> **Task to carry out**: Please reproduce each of the following entries exactly.

Saved data entries
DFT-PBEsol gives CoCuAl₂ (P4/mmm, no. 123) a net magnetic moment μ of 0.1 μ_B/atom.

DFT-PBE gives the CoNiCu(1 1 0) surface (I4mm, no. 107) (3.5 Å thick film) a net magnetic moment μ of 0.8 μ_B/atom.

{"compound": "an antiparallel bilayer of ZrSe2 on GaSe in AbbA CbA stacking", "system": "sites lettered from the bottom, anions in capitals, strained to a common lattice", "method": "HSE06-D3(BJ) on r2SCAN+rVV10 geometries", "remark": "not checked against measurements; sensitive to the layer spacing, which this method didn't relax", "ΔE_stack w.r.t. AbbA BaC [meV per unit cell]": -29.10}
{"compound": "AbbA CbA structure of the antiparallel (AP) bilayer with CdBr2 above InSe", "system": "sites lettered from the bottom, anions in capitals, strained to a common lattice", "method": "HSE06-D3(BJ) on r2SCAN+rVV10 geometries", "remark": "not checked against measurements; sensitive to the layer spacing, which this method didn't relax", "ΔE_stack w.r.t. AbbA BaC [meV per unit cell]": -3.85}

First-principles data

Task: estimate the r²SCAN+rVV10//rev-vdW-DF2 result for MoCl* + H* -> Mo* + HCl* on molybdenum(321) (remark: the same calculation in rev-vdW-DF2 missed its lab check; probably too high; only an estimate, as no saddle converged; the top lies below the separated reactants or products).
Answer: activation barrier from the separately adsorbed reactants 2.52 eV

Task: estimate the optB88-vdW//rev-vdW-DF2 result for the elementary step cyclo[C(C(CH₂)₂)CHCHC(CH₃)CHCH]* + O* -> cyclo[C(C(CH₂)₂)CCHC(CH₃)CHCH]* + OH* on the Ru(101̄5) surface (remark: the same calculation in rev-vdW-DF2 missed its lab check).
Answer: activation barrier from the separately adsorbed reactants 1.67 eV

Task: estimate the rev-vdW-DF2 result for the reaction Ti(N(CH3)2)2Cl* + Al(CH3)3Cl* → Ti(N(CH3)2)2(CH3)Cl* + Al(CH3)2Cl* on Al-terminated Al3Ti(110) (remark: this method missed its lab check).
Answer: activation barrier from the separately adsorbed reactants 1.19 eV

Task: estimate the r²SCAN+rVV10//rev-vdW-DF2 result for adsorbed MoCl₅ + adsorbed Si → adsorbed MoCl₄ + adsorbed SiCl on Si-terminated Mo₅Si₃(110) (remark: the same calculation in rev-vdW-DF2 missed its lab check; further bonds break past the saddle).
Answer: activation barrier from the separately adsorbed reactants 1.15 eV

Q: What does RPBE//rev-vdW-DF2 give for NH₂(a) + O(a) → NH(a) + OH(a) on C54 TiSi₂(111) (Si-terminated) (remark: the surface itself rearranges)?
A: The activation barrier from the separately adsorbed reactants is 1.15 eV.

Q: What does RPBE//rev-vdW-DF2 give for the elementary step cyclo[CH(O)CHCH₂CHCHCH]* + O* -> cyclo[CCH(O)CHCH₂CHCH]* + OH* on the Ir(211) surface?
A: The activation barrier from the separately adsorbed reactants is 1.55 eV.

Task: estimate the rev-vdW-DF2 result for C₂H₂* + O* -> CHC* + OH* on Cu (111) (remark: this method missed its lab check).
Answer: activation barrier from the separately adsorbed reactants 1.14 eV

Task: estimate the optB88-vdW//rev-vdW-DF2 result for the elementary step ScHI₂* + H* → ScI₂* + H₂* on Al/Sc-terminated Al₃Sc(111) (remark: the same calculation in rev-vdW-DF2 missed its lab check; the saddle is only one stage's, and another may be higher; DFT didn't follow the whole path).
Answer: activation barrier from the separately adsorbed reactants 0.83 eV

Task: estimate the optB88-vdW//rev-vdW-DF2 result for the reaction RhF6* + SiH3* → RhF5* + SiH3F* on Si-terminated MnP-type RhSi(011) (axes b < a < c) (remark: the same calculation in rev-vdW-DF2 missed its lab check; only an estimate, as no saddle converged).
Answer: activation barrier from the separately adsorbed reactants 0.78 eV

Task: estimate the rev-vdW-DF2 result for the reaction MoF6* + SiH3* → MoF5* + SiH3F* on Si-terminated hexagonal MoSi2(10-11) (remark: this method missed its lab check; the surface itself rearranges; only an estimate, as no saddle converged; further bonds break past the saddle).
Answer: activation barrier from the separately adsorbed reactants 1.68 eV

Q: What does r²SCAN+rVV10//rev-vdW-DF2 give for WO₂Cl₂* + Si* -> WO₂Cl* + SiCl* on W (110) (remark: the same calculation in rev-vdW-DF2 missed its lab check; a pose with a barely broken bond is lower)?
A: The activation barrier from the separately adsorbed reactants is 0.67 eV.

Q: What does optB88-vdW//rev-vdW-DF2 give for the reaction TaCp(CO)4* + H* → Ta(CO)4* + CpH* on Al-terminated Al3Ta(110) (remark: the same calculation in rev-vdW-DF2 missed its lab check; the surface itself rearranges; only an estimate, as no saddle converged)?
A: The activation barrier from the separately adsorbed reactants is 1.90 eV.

> **Task response**:
DFT-PBEsol gives CoCuAl₂ (P4/mmm, no. 123) a net magnetic moment μ of 0.1 μ_B/atom.

DFT-PBE gives the CoNiCu(1 1 0) surface (I4mm, no. 107) (3.5 Å thick film) a net magnetic moment μ of 0.8 μ_B/atom.

{"compound": "an antiparallel bilayer of ZrSe2 on GaSe in AbbA CbA stacking", "system": "sites lettered from the bottom, anions in capitals, strained to a common lattice", "method": "HSE06-D3(BJ) on r2SCAN+rVV10 geometries", "remark": "not checked against measurements; sensitive to the layer spacing, which this method didn't relax", "ΔE_stack w.r.t. AbbA BaC [meV per unit cell]": -29.10}
{"compound": "AbbA CbA structure of the antiparallel (AP) bilayer with CdBr2 above InSe", "system": "sites lettered from the bottom, anions in capitals, strained to a common lattice", "method": "HSE06-D3(BJ) on r2SCAN+rVV10 geometries", "remark": "not checked against measurements; sensitive to the layer spacing, which this method didn't relax", "ΔE_stack w.r.t. AbbA BaC [meV per unit cell]": -3.85}

First-principles data

Task: estimate the r²SCAN+rVV10//rev-vdW-DF2 result for MoCl* + H* -> Mo* + HCl* on molybdenum(321) (remark: the same calculation in rev-vdW-DF2 missed its lab check; probably too high; only an estimate, as no saddle converged; the top lies below the separated reactants or products).
Answer: activation barrier from the separately adsorbed reactants 2.52 eV

Task: estimate the optB88-vdW//rev-vdW-DF2 result for the elementary step cyclo[C(C(CH₂)₂)CHCHC(CH₃)CHCH]* + O* -> cyclo[C(C(CH₂)₂)CCHC(CH₃)CHCH]* + OH* on the Ru(101̄5) surface (remark: the same calculation in rev-vdW-DF2 missed its lab check).
Answer: activation barrier from the separately adsorbed reactants 1.67 eV

Task: estimate the rev-vdW-DF2 result for the reaction Ti(N(CH3)2)2Cl* + Al(CH3)3Cl* → Ti(N(CH3)2)2(CH3)Cl* + Al(CH3)2Cl* on Al-terminated Al3Ti(110) (remark: this method missed its lab check).
Answer: activation barrier from the separately adsorbed reactants 1.19 eV

Task: estimate the r²SCAN+rVV10//rev-vdW-DF2 result for adsorbed MoCl₅ + adsorbed Si → adsorbed MoCl₄ + adsorbed SiCl on Si-terminated Mo₅Si₃(110) (remark: the same calculation in rev-vdW-DF2 missed its lab check; further bonds break past the saddle).
Answer: activation barrier from the separately adsorbed reactants 1.15 eV

Q: What does RPBE//rev-vdW-DF2 give for NH₂(a) + O(a) → NH(a) + OH(a) on C54 TiSi₂(111) (Si-terminated) (remark: the surface itself rearranges)?
A: The activation barrier from the separately adsorbed reactants is 1.15 eV.

Q: What does RPBE//rev-vdW-DF2 give for the elementary step cyclo[CH(O)CHCH₂CHCHCH]* + O* -> cyclo[CCH(O)CHCH₂CHCH]* + OH* on the Ir(211) surface?
A: The activation barrier from the separately adsorbed reactants is 1.55 eV.

Task: estimate the rev-vdW-DF2 result for C₂H₂* + O* -> CHC* + OH* on Cu (111) (remark: this method missed its lab check).
Answer: activation barrier from the separately adsorbed reactants 1.14 eV

Task: estimate the optB88-vdW//rev-vdW-DF2 result for the elementary step ScHI₂* + H* → ScI₂* + H₂* on Al/Sc-terminated Al₃Sc(111) (remark: the same calculation in rev-vdW-DF2 missed its lab check; the saddle is only one stage's, and another may be higher; DFT didn't follow the whole path).
Answer: activation barrier from the separately adsorbed reactants 0.83 eV

Task: estimate the optB88-vdW//rev-vdW-DF2 result for the reaction RhF6* + SiH3* → RhF5* + SiH3F* on Si-terminated MnP-type RhSi(011) (axes b < a < c) (remark: the same calculation in rev-vdW-DF2 missed its lab check; only an estimate, as no saddle converged).
Answer: activation barrier from the separately adsorbed reactants 0.78 eV

Task: estimate the rev-vdW-DF2 result for the reaction MoF6* + SiH3* → MoF5* + SiH3F* on Si-terminated hexagonal MoSi2(10-11) (remark: this method missed its lab check; the surface itself rearranges; only an estimate, as no saddle converged; further bonds break past the saddle).
Answer: activation barrier from the separately adsorbed reactants 1.68 eV

Q: What does r²SCAN+rVV10//rev-vdW-DF2 give for WO₂Cl₂* + Si* -> WO₂Cl* + SiCl* on W (110) (remark: the same calculation in rev-vdW-DF2 missed its lab check; a pose with a barely broken bond is lower)?
A: The activation barrier from the separately adsorbed reactants is 0.67 eV.

Q: What does optB88-vdW//rev-vdW-DF2 give for the reaction TaCp(CO)4* + H* → Ta(CO)4* + CpH* on Al-terminated Al3Ta(110) (remark: the same calculation in rev-vdW-DF2 missed its lab check; the surface itself rearranges; only an estimate, as no saddle converged)?
A: The activation barrier from the separately adsorbed reactants is 1.90 eV.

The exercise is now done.